- Work item -
Starting at the top of the data and ending with the line that holds "RPBE//rev-vdW-DF2 predicts that the reaction SiC*", transcribe each line exactly; include both ends.

Dataset entries
Calculated properties

RPBE//rev-vdW-DF2 gives loss of one F atom from adsorbed SiClF to the surface, forming SiCl* and F*, on Si-terminated MoSi2(112) in the tetragonal phase (remark: the saddle has no imaginary mode on a rigid slab; the surface itself rearranges) an ETS − EIS, with the adsorbed reactant as initial state of 0.80 eV.
r2SCAN+rVV10//rev-vdW-DF2 predicts that the surface reaction CH3CH2CH3_ads → CH3CH2CH2_ads + H_ads on single-crystal Mo(111) (remark: the same calculation in rev-vdW-DF2 missed its lab check) has an ETS − EIS, with the adsorbed reactant as initial state of 0.59 eV and an apparent activation barrier, referenced to the gas-phase reactant of 0.07 eV.
RPBE//rev-vdW-DF2 predicts that the reaction CH3OH* → CH3O* + H* on Rh(111) precovered with 3.0 CH2CHCH2 per nm² (1.01 nm² cell) (remark: the reactant is unbound in this method, so this means little) has an ETS − EIS, with the adsorbed reactant as initial state of 0.98 eV.
RPBE//rev-vdW-DF2 gives the reaction CH2CHC* → CHCHC* + H* on Si-terminated TiSi(210) (axes b < c < a) an ETS − EIS, with the adsorbed reactant as initial state of 1.00 eV.
rev-vdW-DF2 gives the reaction CH3CHCH2* → CH3CHCH* + H* on Si-terminated C49-TiSi2(021) (axes a < c < b) (remark: this method missed its lab check; the barrier may be too low, as DFT didn't follow the whole path) an ETS − EIS, with the adsorbed reactant as initial state of 0.85 eV and an apparent activation barrier, referenced to the gas-phase reactant of -0.27 eV.
RPBE//rev-vdW-DF2 predicts that splitting of chemisorbed AlFI3 into adsorbed AlFI2 and an iodine adatom on Al-terminated Al3Ti(110) has an ETS − EIS, with the adsorbed reactant as initial state of 0.59 eV.
RPBE//rev-vdW-DF2 predicts that the reaction SiC* → C* + Si* on Al/Rh-terminated RhAl(110) (remark: the saddle has no imaginary mode on a rigid slab) has an ETS − EIS, with the adsorbed reactant as initial state of 0.91 eV.
rev-vdW-DF2 predicts that the decomposition CH3CH(O)CH2NC* → CH2CH(O)CH2NC* + H* over Ni-terminated δ-Ni2Si(100), indexed with b < a < c (remark: this method missed its lab check) has an ETS − EIS, with the adsorbed reactant as initial state of 1.00 eV.
optB88-vdW//rev-vdW-DF2 predicts that (CH3)3CN* → CH3C(CH3)N* + CH3* on TaN(10-11) (ε phase, N-term.) (remark: the same calculation in rev-vdW-DF2 missed its lab check) has an ETS − EIS, with the adsorbed reactant as initial state of 1.10 eV.
rev-vdW-DF2 predicts that scission of surface-bound CH2C into surface-bound CH2 and a carbon adatom on the Si termination of Mo3Si(110) (remark: this method missed its lab check) has an ETS − EIS, with the adsorbed reactant as initial state of 1.73 eV.
r2SCAN+rVV10//rev-vdW-DF2 gives the reaction Ir(cyclo[C(CHCH3)CHCHCHCH])* → Ir* + cyclo[C(CHCH3)CHCHCHCH]* on Si-terminated IrSi(011) (axes b < a < c) (remark: the same calculation in rev-vdW-DF2 missed its lab check; the saddle is mainly another motion than the bond's breaking) an ETS − EIS, with the adsorbed reactant as initial state of 1.96 eV.
rev-vdW-DF2 gives breakdown of CH2NH2 already adsorbed on Al/Ir-terminated IrAl(110) into CH2* and NH2* (remark: this method missed its lab check) an ETS − EIS, with the adsorbed reactant as initial state of 1.12 eV.
r2SCAN+rVV10//rev-vdW-DF2 predicts that splitting of chemisorbed SiH2Br2 into adsorbed SiHBr2 and a hydrogen adatom on Si-terminated NbSi2(10-12) (remark: the same calculation in rev-vdW-DF2 missed its lab check; it probably has a faster way to split) has an ETS − EIS, with the adsorbed reactant as initial state of 0.01 eV and an apparent activation barrier, referenced to the gas-phase reactant of -1.03 eV.
optB88-vdW//rev-vdW-DF2 gives the reaction cyclo[CCHCHCHCH]* → CHCHCHCCH* on Cu(111) (remark: the same calculation in rev-vdW-DF2 missed its lab check) an ETS − EIS, with the adsorbed reactant as initial state of 1.83 eV.
rev-vdW-DF2 gives the reaction Co(CH2CCH2)(CO)* → Co(CH2CCH2)* + CO* on Co(0001) (remark: this method missed its lab check) an ETS − EIS, with the adsorbed reactant as initial state of 0.49 eV.
RPBE//rev-vdW-DF2 gives the reaction Al(dmap)I* → Al(dmap)* + I* on Al-terminated θ-CuAl2(001) (dmap: 1-dimethylamino-2-propoxide) an ETS − EIS, with the adsorbed reactant as initial state of 0.34 eV.
RPBE//rev-vdW-DF2 gives the reaction CCCHCHCHCC* → CCCHCCHCC* + H* on Ru(10-15) an ETS − EIS, with the adsorbed reactant as initial state of 1.63 eV.
RPBE//rev-vdW-DF2 predicts that cyclo[C(CH3)CH2CH2CH2CH2]* + * → cyclo[C(CH3)CH2CH2CH2CH]* + H* on Al3Sc(111) (Al/Sc-terminated) has an ETS − EIS, with the adsorbed reactant as initial state of 0.49 eV.
rev-vdW-DF2 gives the elementary step CH3CCHC(CH2)O* → CH3CCHCCH2* + O* at the Ni/Si-terminated (111) surface of NiSi (remark: this method missed its lab check) an ETS − EIS, with the adsorbed reactant as initial state of 1.13 eV.
optB88-vdW//rev-vdW-DF2 gives the reaction SiHN(CH3)2* → SiN(CH3)2* + H* on W(110) (remark: the same calculation in rev-vdW-DF2 missed its lab check) an ETS − EIS, with the adsorbed reactant as initial state of 0.04 eV.
RPBE//rev-vdW-DF2 gives splitting of chemisorbed SiHCl3 into adsorbed SiCl3 and a hydrogen adatom on Si-terminated CoSi2(111) (remark: the reactant is unbound in this method, so this means little) an ETS − EIS, with the adsorbed reactant as initial state of 0.72 eV.
r2SCAN+rVV10//rev-vdW-DF2 gives the surface reaction SiH2Cl2* → SiHCl2* + H* on the Si-terminated PtSi(011) surface (axes b < a < c) (remark: the same calculation in rev-vdW-DF2 missed its lab check) an ETS − EIS, with the adsorbed reactant as initial state of 0.31 eV and an apparent activation barrier, referenced to the gas-phase reactant of -0.10 eV.
RPBE//rev-vdW-DF2 predicts that the surface reaction CH3CH2CH2C_ads → CH2CH2CH2C_ads + H_ads on single-crystal Ir(211) has an ETS − EIS, with the adsorbed reactant as initial state of 0.47 eV.
RPBE//rev-vdW-DF2 predicts that BN* dissociation to B* and N* on γ-TiAl(110) with Al termination has an ETS − EIS, with the adsorbed reactant as initial state of 0.92 eV.
rev-vdW-DF2 gives the reaction Al(dmap)I* → AlI* + dmap* on Al/Ni-terminated NiAl(110) (dmap: 1-dimethylamino-2-propoxide) (remark: this method missed its lab check) an ETS − EIS, with the adsorbed reactant as initial state of 1.66 eV.
rev-vdW-DF2 gives splitting of chemisorbed Al(CH3)F into adsorbed Al(CH3) and a fluorine adatom on Al-terminated RuAl(100) (remark: this method missed its lab check) an ETS − EIS, with the adsorbed reactant as initial state of 0.85 eV.
RPBE//rev-vdW-DF2 predicts that the reaction (Cp)* → CHCHCHCHCH* on N/Ti-terminated TiN(100) has an ETS − EIS, with the adsorbed reactant as initial state of 2.60 eV.
RPBE//rev-vdW-DF2 gives the reaction Al(CH3CH(CH2)CH3)3* → Al(CH3CH(CH2)CH3)2* + CH3CH(CH2)CH3* on Al-terminated Al3Ta(110) (remark: the reactant is unbound in this method, so this means little) an ETS − EIS, with the adsorbed reactant as initial state of 0.04 eV.
RPBE//rev-vdW-DF2 gives the elementary step SiHCl* → SiCl* + H* at the Co/Si-terminated (100) surface of CoSi an ETS − EIS, with the adsorbed reactant as initial state of 0.15 eV.
rev-vdW-DF2 gives Mo(NH3)(OH)* dissociation to Mo(NH3)* + OH* on β-Mo2N(001) (Mo/N termination) (remark: this method missed its lab check) an ETS − EIS, with the adsorbed reactant as initial state of 0.71 eV.
optB88-vdW//rev-vdW-DF2 gives the reaction Zr(N(CH3)2)* → Zr* + N(CH3)2* on Si-terminated ZrSi2(021) (axes c < a < b) (remark: the same calculation in rev-vdW-DF2 missed its lab check; the barrier may be too low, as DFT didn't follow the whole path) an ETS − EIS, with the adsorbed reactant as initial state of 1.41 eV.
RPBE//rev-vdW-DF2 predicts that splitting of chemisorbed CH3C(CH3)NCHC into adsorbed CH3C(CH2)NCHC and a hydrogen adatom on Si-terminated NiSi2(111) has an ETS − EIS, with the adsorbed reactant as initial state of 0.71 eV.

- Result below -
Calculated properties

RPBE//rev-vdW-DF2 gives loss of one F atom from adsorbed SiClF to the surface, forming SiCl* and F*, on Si-terminated MoSi2(112) in the tetragonal phase (remark: the saddle has no imaginary mode on a rigid slab; the surface itself rearranges) an ETS − EIS, with the adsorbed reactant as initial state of 0.80 eV.
r2SCAN+rVV10//rev-vdW-DF2 predicts that the surface reaction CH3CH2CH3_ads → CH3CH2CH2_ads + H_ads on single-crystal Mo(111) (remark: the same calculation in rev-vdW-DF2 missed its lab check) has an ETS − EIS, with the adsorbed reactant as initial state of 0.59 eV and an apparent activation barrier, referenced to the gas-phase reactant of 0.07 eV.
RPBE//rev-vdW-DF2 predicts that the reaction CH3OH* → CH3O* + H* on Rh(111) precovered with 3.0 CH2CHCH2 per nm² (1.01 nm² cell) (remark: the reactant is unbound in this method, so this means little) has an ETS − EIS, with the adsorbed reactant as initial state of 0.98 eV.
RPBE//rev-vdW-DF2 gives the reaction CH2CHC* → CHCHC* + H* on Si-terminated TiSi(210) (axes b < c < a) an ETS − EIS, with the adsorbed reactant as initial state of 1.00 eV.
rev-vdW-DF2 gives the reaction CH3CHCH2* → CH3CHCH* + H* on Si-terminated C49-TiSi2(021) (axes a < c < b) (remark: this method missed its lab check; the barrier may be too low, as DFT didn't follow the whole path) an ETS − EIS, with the adsorbed reactant as initial state of 0.85 eV and an apparent activation barrier, referenced to the gas-phase reactant of -0.27 eV.
RPBE//rev-vdW-DF2 predicts that splitting of chemisorbed AlFI3 into adsorbed AlFI2 and an iodine adatom on Al-terminated Al3Ti(110) has an ETS − EIS, with the adsorbed reactant as initial state of 0.59 eV.
RPBE//rev-vdW-DF2 predicts that the reaction SiC* → C* + Si* on Al/Rh-terminated RhAl(110) (remark: the saddle has no imaginary mode on a rigid slab) has an ETS − EIS, with the adsorbed reactant as initial state of 0.91 eV.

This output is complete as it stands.